- [WORK TO BE COMPLETED] Repeat, line for line, the entries below from the first line to the line containing "According to r2SCAN, MnNiAl2", counting both ends.

- [DATA SHOWN]
According to rev-vdW-DF2, thallium fluoride (Cmcm) has a density of 8.04 g/cm³ and an energy above competing phases of 11 meV/atom. Experimentally, TlF (orthorhombic, Pbcm) has a density of 8.36 g/cm³.
According to r2SCAN, TiNbO₃N (P2₁/c) has a density of 5.47 g/cm³, an energy above competing phases of 28 meV/atom and a cohesive energy of 6.70 eV/atom.
According to r²SCAN+rVV10, AlGe₂Te (P3̄m1) has a density of 4.66 g/cm³, an energy above competing phases of 0 meV/atom and a cohesive energy of 3.84 eV/atom.
According to r²SCAN+rVV10, zinc monoantimonide (P6₃/mmc) has a density of 5.63 g/cm³, an energy above competing phases of 109 meV/atom, a cohesive energy of 2.19 eV/atom and a states at Fermi level of 0.22 per eV per atom. In experiments on ZnSb (orthorhombic, Pbca), the density is 6.33 g/cm³ (298 K).
At the r²SCAN+D4 level, SiB₂C₄SOClF₂₇ (P1) shows a density of 2.17 g/cm³ and an energy above competing phases of 11 meV/atom.
According to rev-vdW-DF2, Sn(NH₃)ICl (P1̄) has a density of 3.67 g/cm³ and an energy above competing phases of -8 meV/atom.
At the r2SCAN level, PrRu₂Si₂ (I4/mmm) shows a density of 7.58 g/cm³, an energy above competing phases of -176 meV/atom and a states at Fermi level of 0.41 per eV per atom.
At the r2SCAN level, Hf₂SnO₆ (Pbcn) shows a density of 8.68 g/cm³, an energy above competing phases of 39 meV/atom and a cohesive energy of 6.79 eV/atom.
According to rev-vdW-DF2, BeSiS₃ (C222₁) has a density of 2.47 g/cm³ and an energy above competing phases of 34 meV/atom.
According to r2SCAN, MnNiAl2 (I4/mmm) has a density of 5.46 g/cm³, an energy above competing phases of 82 meV/atom, a cohesive energy of 4.18 eV/atom and a states at Fermi level of 0.56 per eV per atom.
According to r2SCAN, strontium peroxide (I4/mmm) has a density of 4.76 g/cm³ and a cohesive energy of 4.58 eV/atom. Experiment gives it a density of 4.78 g/cm³.
According to r2SCAN, LiCu₂Mn₆Te₉ (Imm2) has a density of 5.02 g/cm³, an energy above competing phases of 68 meV/atom, a cohesive energy of 3.19 eV/atom and a states at Fermi level of 0.35 per eV per atom.
At the r2SCAN level, HfTi₃Sn₆O₂₀ (Cmmm) shows a density of 6.43 g/cm³, an energy above competing phases of 31 meV/atom and a cohesive energy of 5.67 eV/atom.
At the PBEsol level, Tl2Sb2O(PO4)2 (P21/c) shows a density of 5.37 g/cm³.
According to r²SCAN+rVV10, NbV2Se6 (P-31m) has a density of 5.76 g/cm³, an energy above competing phases of 30 meV/atom, a cohesive energy of 4.52 eV/atom and a states at Fermi level of 0.38 per eV per atom.
According to r²SCAN+rVV10, Ag2S (Pn-3m) has a density of 5.34 g/cm³, an energy above competing phases of 105 meV/atom and a cohesive energy of 3.14 eV/atom. As measured, Ag2S (P21/c) has a cohesive energy of 3.03 eV per atom (heats of formation). As measured, Ag2S (acanthite/argentite) has a density of 7.248 g/cm³.
According to r²SCAN+rVV10, AgMgGaSe3 (Cm) has a density of 4.84 g/cm³, an energy above competing phases of 37 meV/atom and a cohesive energy of 3.48 eV/atom.
At the r²SCAN+rVV10 level, Nb₂SiTe₄ (C2/c) (non-spin-polarized) shows a density of 6.58 g/cm³, a cohesive energy of 4.62 eV/atom and a states at Fermi level of 0.021 per eV per atom.
At the PBEsol level, Zr₃Al (Pm3̄n) shows a density of 6.07 g/cm³, an energy above competing phases of 58 meV/atom and a states at Fermi level of 1.30 per eV per atom. As measured, Zr3Al (Pm-3m) has a density of 5.971 g/cm³ (X-ray density).
According to r2SCAN, Mg₄RhPd (I422) has a density of 4.56 g/cm³, a cohesive energy of 3.20 eV/atom and a states at Fermi level of 0.324 per eV per atom.
At the r2SCAN level, Zn2TaN3 (Imm2) shows a density of 7.81 g/cm³, an energy above competing phases of -103 meV/atom and a cohesive energy of 4.90 eV/atom.
According to r²SCAN+rVV10, Cs₃LiZnGaSb₃ (P6̄) has a density of 4.58 g/cm³, an energy above competing phases of 22 meV/atom and a cohesive energy of 2.46 eV/atom.
At the r²SCAN+U level, ordered scheelite-type bismuth iron molybdate shows a density of 7.11 g/cm³ and an energy above competing phases of -4 meV/atom. In the lab, Bi3FeMo2O12 (phase not stated) shows a density of 7.16 g/cm³ (monoclinic, Fe and Mo ordered, powder X-ray diffraction).
According to r²SCAN+rVV10, LiBe2InTe4 (I-4) has a density of 5.04 g/cm³, an energy above competing phases of 24 meV/atom and a cohesive energy of 3.34 eV/atom.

HSE06 predicts that the (110) surface of RuCuAl2 (space group Fm-3m) (4.2 Å film) has a DOS within ~0.2 eV of E$_F$ of 0.338 states/eV per atom. AM05 gives Se substituting for Sb (Se$_{Sb}$) (site 2 of 2) in trigonal In$_3$AlAs$_2$Sb$_2$ (space group P3m1, trigonal) (1 in 8) (remark: doubtful: it includes the strain energy of another functional's geometry) a substitution energy of -0.51 eV. LDA predicts that monoclinic Sn$_3$Ge$_3$Si$_2$ (space group Pm, monoclinic) has a DOS within ~0.4 eV of E$_F$ of 0.083 states/eV per atom. HSE06 predicts that a neutral Sn vacancy (next to 5 S and 1 Se) in a sheet of Sn2PtS5Se (27-atom cell) has a calculated width of the largest electronic gap close to E$_F$ of 1.239 eV and a calculated E$_{LUMO}$ − E$_{HOMO}$ of 1.239 eV. r²SCAN gives Ba substituting for Sr (Ba$_{Sr}$) (site 2 of 2) in monoclinic Sr$_2$ZnAl$_3$ intermetallic (space group Cm, monoclinic) (1 in 8) a substitution energy of 0.19 eV. HSEsol predicts that VW3Cr4 (space group P4/mmm) has a calculated bandgap of 0.00 eV. r²SCAN+SOC gives a neutral H interstitial in La5CSe4 (space group I4) (40-atom cell, from the pure elements) (remark: doubtful: it includes the strain energy of another functional's geometry) a defect formation energy of -0.35 eV. HSE06 gives orthorhombic Ca$_3$S$_5$O (space group Imm2, orthorhombic) (remark: doubtful: the cell and its end members may not have kept one structure) a ΔH$_{mix}$ relative to CaO$_2$ (Immm) and CaS$_2$ (Immm) of -10.53 meV per atom. HSE06 gives monoclinic Sn$_3$Si$_2$GeN$_8$ (space group Cm, monoclinic) a mass density of 6.519 g cm⁻³, a mean distance to the closest neighbouring atom of 1.907 angstrom, a unit-cell parameter a of 10.33 angstrom, a b-axis lattice constant of 6.035 angstrom, a lattice constant c of 5.969 angstrom and a lattice angle β of the conventional cell of 125.2 degrees. r²SCAN+D3(BJ) predicts that vanadium substituting for Ta (site 2 of 2) in triclinic Ta$_2$W$_3$S$_8$Se$_2$ (space group P1, triclinic) (1 in 4) has a substitution energy of 0.72 eV. r²SCAN predicts that Sn substituting for In (Sn$_{In}$) (site 2 of 2) in tetragonal indium aluminum arsenide (In$_7$AlAs$_8$) (space group I-4m2, tetragonal) (1 in 14) (remark: doubtful) has a substitution energy of 1.17 eV. HSE06 gives Ge substituting for Ga (Ge$_{Ga}$) in a sheet of gallium aluminum selenide (GaAlSe$_3$) (1 in 6) (remark: doubtful) a valence band maximum below the vacuum level of 5.56 eV. PET-OMat-S (machine-learned potential) gives orthorhombic Rb$_2$GeClBr$_3$ (space group Immm, orthorhombic) a lowest Γ-point phonon frequency excluding acoustic modes (imaginary reported as negative) of -120.3 cm^-1. evGW0@r²SCAN predicts that gahnite (zinc aluminate) has a calculated width of the largest electronic gap close to E$_F$ of 7.180 eV and a calculated E$_{LUMO}$ − E$_{HOMO}$ of 7.180 eV. HSE06 gives the (100) surface plane of tetragonal titanium silicide (Ti$_2$Si) (space group I4/mcm, tetragonal) (9.1 Å film) (remark: doubtful: it includes the strain energy of another functional's geometry) a γ$_{surf}$ of 2.95 J/m^2. PBEsol predicts that trigonal Cr$_2$Mn intermetallic (space group P-3m1, trigonal) has a formation enthalpy of 0.03 eV/atom. HSE06 gives the (101) surface of Nb3IrPt2 (space group P4/mmm) (8.2 Å film) a calculated bandgap of 0.00 eV. r²SCAN+D3(BJ)+SOC gives tetragonal La6AlBi (space group #123) a DOS within ~0.4 eV of E$_F$ of 1.151 states/eV per atom. HSE06 gives In substituting for Ge (In$_{Ge}$) (site 1 of 3) in orthorhombic Ge$_3$Si$_3$C$_4$ (space group Imm2, orthorhombic) (1 in 15) a substitution energy of 0.49 eV. r²SCAN gives rhombohedral MgCo$_4$Ga$_3$ intermetallic (space group R-3m, rhombohedral) a DOS within ~0.4 eV of E$_F$ of 0.370 states/eV per atom. r²SCAN gives Au substituting for Ge (Au$_{Ge}$) in triclinic Sr$_2$GeAsSb (space group P-1, triclinic) (1 in 6) a substitution energy of -0.73 eV. r²SCAN+D3(BJ) predicts that Cl substituting for Se (Cl$_{Se}$) (next to 2 Ir and 1 Ni) in monoclinic iridium nickel selenide (IrNiSe$_4$) (space group C2/m, monoclinic) (1 in 24) has a substitution energy of -0.47 eV. PBEsol gives the (100) surface of Ga5Al7 (space group C2/m) (6.6 Å film) a γ$_{surf}$ of 0.77 J/m^2. AM05 predicts that Al substituting for Si (site 1 of 2) in keatite (SiO2) (space group P43212) (1 in 12) (remark: doubtful: it includes the strain energy of another functional's geometry) has a substitution energy of 2.21 eV. r²SCAN predicts that the neutral H interstitial (H$_{i}$) in tetragonal MgPd$_2$Ga intermetallic (space group P4/mmm, tetragonal) (32-atom cell, from the pure elements) has a defect formation energy of 0.67 eV. r²SCAN gives RbSmSe2 (space group R-3m) a DOS within ~0.2 eV of E$_F$ of 1.266 states/eV per atom, a mean magnitude of the group velocity on the Fermi surface of 0.454 10⁵ m/s, a spin polarization near E$_F$ of 99.44 % and a largest on-site spin moment of 5.065 μB. r²SCAN predicts that tetragonal barium gold indium silicide (BaAuIn$_2$Si) (space group I4mm, tetragonal) has an atomic volume of 25.2 Å³ per atom. HSE06 gives a neutral S-on-As antisite in La6As2SeS3 (space group C2/m) (36-atom cell, from the pure elements) (remark: doubtful: it includes the strain energy of another functional's geometry) a defect formation energy of -0.83 eV. PBEsol gives orthorhombic calcium chromium boride (CaCr$_2$B$_6$) (space group Immm, orthorhombic) a DOS within ~0.4 eV of E$_F$ of 0.427 states/eV per atom, a G$_H$ of 167.5 GPa, an isotropic Young's modulus in the Voigt–Reuss–Hill (VRH) scheme of 401.9 GPa, a ν$_{VRH}$ of 0.200, a speed of sound (longitudinal, polycrystalline) of 10.21 km/s and a transverse elastic wave velocity in the polycrystal of 6.255 km/s. WC gives NiAs-type baria a calculated width of the largest electronic gap close to E$_F$ of 2.354 eV and a calculated E$_{LUMO}$ − E$_{HOMO}$ of 2.354 eV. When BaO (cubic, Fm-3m) is measured, the band gap is 3.8 eV (300 K). SG4 predicts that a neutral vacancy on the Pd sublattice (V$_{Pd}$) (12-fold site) in tetragonal palladium silver selenide (Pd$_7$AgSe$_2$) (space group I4/mmm, tetragonal) (30-atom cell, from the pure elements) (remark: doubtful: it includes the strain energy of another functional's geometry) has a defect formation energy of 1.62 eV. PBEsol gives the (100) surface plane of tetragonal MnFeCoNi intermetallic (space group I-4m2, tetragonal) (6.9 Å film) (remark: doubtful) a DOS within ~0.2 eV of E$_F$ of 1.194 states/eV per atom, a spin polarization near E$_F$ of -34.90 % and a largest on-site spin moment of 3.476 μB.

Calculated properties

At the GGA-PBEsol level, cation-deficient wurtzite Al0.75Sc0.25N with 2.08% of cation sites vacant to compensate Si on 6.25% of cation sites ((0001) film, -2% epitaxial strain, one Al32Sc12Si3N48 SQS supercell) (remark: not checked against measurements) shows a cell length a of 3.154 Å and a lattice constant c of 5.087 Å.
According to DFT-LDA, the polar Pca2₁ phase of ZrO2 with 18.8 cat.% Tm and compensating vacancies on 4.69% of O sites (unstressed, disorder represented by a single Zr26Tm6O61 quasirandom cell) (remark: not checked against measurements; the polar phase is strongly distorted) has a cell length a of 5.168 Å, a b of 5.081 Å and a lattice constant c of 5.088 Å.
According to GGA-PBEsol, Y-doped layered hexagonal Al0.67Sc0.33N (2.08% of cation sites, layers held flat) (unstressed, disorder represented by a single Al31Sc16YN48 quasirandom cell) (remark: not checked against measurements) has a cell length a of 3.451 Å and a lattice constant c of 4.283 Å.
At the r²SCAN+rVV10 level, Y-doped layered hexagonal GaN (16.7% of cation sites, layers held flat) (εxx = εyy = -2% referred to the wurtzite phase's (0001) plane, one SQS realization, Ga40Y8N48) (remark: not checked against measurements) shows a cell length a of 3.219 Å and a lattice constant c of 5.651 Å.
According to r2SCAN meta-GGA, zincblende Al0.67Sc0.33N with 12.5% B cation substitution (unstressed, disorder represented by a single Al26Sc16B6N48 quasirandom cell) (remark: not checked against measurements) has a cell length a of 4.467 Å.
According to HSE06 hybrid DFT, Li and Hf co-doped wurtzite AlN (12.5% and 25% of cation sites, respectively) (unstressed, disorder represented by a single Al30Hf12Li6N48 quasirandom cell) (remark: not checked against measurements) has a cell length a of 3.299 Å and a lattice constant c of 4.873 Å.
According to GGA-PBEsol, Pca2_1 HfO2 with 12.5 cat.% Y clustered on adjacent cation sites and compensating V_O on 3.12% of O sites (relaxed lattice, Hf28Y4O62 simulation cell) (remark: not checked against measurements) has a cell length a of 5.227 Å, a b of 5.063 Å and a lattice constant c of 5.101 Å.
According to HSE06 hybrid DFT, polar orthorhombic (Pca21) Hf0.5Zr0.5O2 with Lu on 12.5% of the cation sites and Ta on 12.5% of the cation sites (stress-free, one quasi-random Hf12Zr12Lu4Ta4O64 cell) (remark: not checked against measurements) has a cell length a of 5.262 Å, a b of 5.051 Å and a lattice constant c of 5.082 Å.
According to r²SCAN+rVV10, the 8-formula-unit anatase TiO2 cell containing 2 substitutional La_Ti and 2 interstitial Li_i (most stable of the configurations tested, unstressed P-1 structure, axes as in ideal anatase with a ≤ b) (remark: not checked against measurements; the anatase cell is partly reconstructed) has an a-axis length of 3.759 Å, a lattice constant b of 3.845 Å, a lattice parameter c of 11.201 Å, a volume per f.u. of 39.60 Å³ and a maximum absolute deviation of the lattice angles α, β, γ from 90° of 11.5 deg.
According to GGA-PBEsol, layered hexagonal (held flat) AlN with Nd on 25% of the cation sites (stress-free, one quasi-random Al36Nd12N48 cell) (remark: not checked against measurements) has a cell length a of 3.544 Å and a lattice constant c of 4.430 Å.
At the r2SCAN meta-GGA level, a random fcc Al0.917Ag0.083 alloy shows a unit cell parameter a of 4.008 Å, a mean first-neighbor Ag-Ag distance of 2.891 Å, a mean nearest-neighbour Ag-Al distance of 2.841 Å and a mean first-neighbor Al-Al distance of 2.833 Å.
According to DFT-LDA, the polar Pca2₁ phase of ZrO2 with 6.25 cat.% Y and compensating vacancies on 1.56% of O sites ((001) film, -3% epitaxial strain, one Zr30Y2O63 SQS supercell) (remark: not checked against measurements) has a cell length a of 5.064 Å, a b of 4.881 Å and a lattice constant c of 5.175 Å.
According to RPBE, NbRh (P2/m, #10) (remark: the lattice has imaginary phonons at 295 K in one or more functionals) has a cell length a of 4.9153 Å, a lattice constant b of 2.8702 Å and a lattice parameter c of 7.098 Å.
According to r2SCAN meta-GGA, B-doped layered hexagonal GaN (6.25% of cation sites, layers held flat) (unstressed, disorder represented by a single Ga45B3N48 quasirandom cell) (remark: not checked against measurements) has a cell length a of 3.227 Å and a lattice constant c of 4.967 Å.
At the GGA-PBEsol level, polar orthorhombic (Pca21) HfO2 with Sc on 9.38% of the cation sites and P on 9.38% of the cation sites (unstressed, disorder represented by a single Hf26Sc3P3O64 quasirandom cell) (remark: not checked against measurements) shows a cell length a of 5.260 Å, a b of 5.004 Å and a lattice constant c of 5.054 Å.
At the GGA-PBEsol level, anatase TiO2 with 4 interstitial H and 1 Ti vacancy in 8 formula units (space group P1, fully optimized lattice, most stable atomic arrangement found, axes referred to ideal anatase with a ≤ b) (remark: not checked against measurements) shows an a-axis length of 3.724 Å, a lattice constant b of 3.804 Å, a lattice parameter c of 9.697 Å, a volume per f.u. of 34.33 Å³ and a maximum absolute deviation of the lattice angles α, β, γ from 90° of 0.5 deg.
At the DFT-LDA level, the 16-formula-unit anatase TiO2 cell containing 1 substitutional Y_Ti and 1 interstitial H_i (most favorable arrangement found, cell and ions relaxed, space group Pm, axes referred to ideal anatase, a ≤ b) (remark: not checked against measurements; its symmetry isn't settled) shows an a-axis length of 3.759 Å, a lattice constant b of 3.762 Å, a lattice parameter c of 9.651 Å, a volume per f.u. of 34.12 Å³ and a maximum absolute deviation of the lattice angles α, β, γ from 90° of 0.4 deg.
At the r²SCAN+rVV10 level, polar orthorhombic HfO2 with Ce substituting for 12.5% of the cations ((111) film, -2% epitaxial strain, one Hf28Ce4O64 SQS supercell) (remark: not checked against measurements) shows a cell length a of 5.221 Å, a b of 5.042 Å and a lattice constant c of 5.084 Å.
At the r²SCAN+rVV10 level, layered hexagonal (held flat) AlN with Nd on 8.33% of the cation sites (stress-free, one quasi-random Al44Nd4N48 cell) (remark: not checked against measurements) shows a cell length a of 3.359 Å and a lattice constant c of 4.307 Å.
At the DFT-LDA level, polar orthorhombic (Pca21) Hf0.5Zr0.5O2 with Nb on 12.5% of the cation sites and N on 6.25% of the anion sites (stress-free, one quasi-random Hf14Zr14Nb4O60N4 cell) (remark: not checked against measurements) shows a cell length a of 5.186 Å, a b of 4.976 Å and a lattice constant c of 5.007 Å.
At the DFT-LDA level, layered hexagonal (held flat) GaN with Ca on 8.33% of the cation sites and Si on 8.33% of the cation sites (stress-free, one quasi-random Ga40Ca4Si4N48 cell) (remark: not checked against measurements) shows a cell length a of 3.338 Å and a lattice constant c of 4.532 Å.
In experiments on ScAl (Pm-3m), a = 3.45 Å (CsCl type, 298 K). According to RPBE, B2 ScAl (Pm-3m, #221) has a cell length a of 3.4108 Å.
At the DFT-LDA level, polar orthorhombic HfO2 (No. 29) with 3.12% of the anions replaced by N and 1.56% of the O sites vacant to balance charge (Hf32O61N2 supercell, +2% biaxial strain in the (001) film plane) (remark: not checked against measurements) shows a cell length a of 5.282 Å, a b of 5.079 Å and a lattice constant c of 4.953 Å.
At the r²SCAN+rVV10 level, zirconium-doped, cation-deficient Al0.75Sc0.25N, hexagonal BN-like polymorph with planarity enforced, 12.5% dopant and 4.17% compensating vacancies on cation sites (unstressed, disorder represented by a single Al28Sc12Zr6N48 quasirandom cell) (remark: not checked against measurements) shows a cell length a of 3.458 Å and a lattice constant c of 4.360 Å.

- [OUTPUT FOR THIS TASK]
According to rev-vdW-DF2, thallium fluoride (Cmcm) has a density of 8.04 g/cm³ and an energy above competing phases of 11 meV/atom. Experimentally, TlF (orthorhombic, Pbcm) has a density of 8.36 g/cm³.
According to r2SCAN, TiNbO₃N (P2₁/c) has a density of 5.47 g/cm³, an energy above competing phases of 28 meV/atom and a cohesive energy of 6.70 eV/atom.
According to r²SCAN+rVV10, AlGe₂Te (P3̄m1) has a density of 4.66 g/cm³, an energy above competing phases of 0 meV/atom and a cohesive energy of 3.84 eV/atom.
According to r²SCAN+rVV10, zinc monoantimonide (P6₃/mmc) has a density of 5.63 g/cm³, an energy above competing phases of 109 meV/atom, a cohesive energy of 2.19 eV/atom and a states at Fermi level of 0.22 per eV per atom. In experiments on ZnSb (orthorhombic, Pbca), the density is 6.33 g/cm³ (298 K).
At the r²SCAN+D4 level, SiB₂C₄SOClF₂₇ (P1) shows a density of 2.17 g/cm³ and an energy above competing phases of 11 meV/atom.
According to rev-vdW-DF2, Sn(NH₃)ICl (P1̄) has a density of 3.67 g/cm³ and an energy above competing phases of -8 meV/atom.
At the r2SCAN level, PrRu₂Si₂ (I4/mmm) shows a density of 7.58 g/cm³, an energy above competing phases of -176 meV/atom and a states at Fermi level of 0.41 per eV per atom.
At the r2SCAN level, Hf₂SnO₆ (Pbcn) shows a density of 8.68 g/cm³, an energy above competing phases of 39 meV/atom and a cohesive energy of 6.79 eV/atom.
According to rev-vdW-DF2, BeSiS₃ (C222₁) has a density of 2.47 g/cm³ and an energy above competing phases of 34 meV/atom.
According to r2SCAN, MnNiAl2 (I4/mmm) has a density of 5.46 g/cm³, an energy above competing phases of 82 meV/atom, a cohesive energy of 4.18 eV/atom and a states at Fermi level of 0.56 per eV per atom.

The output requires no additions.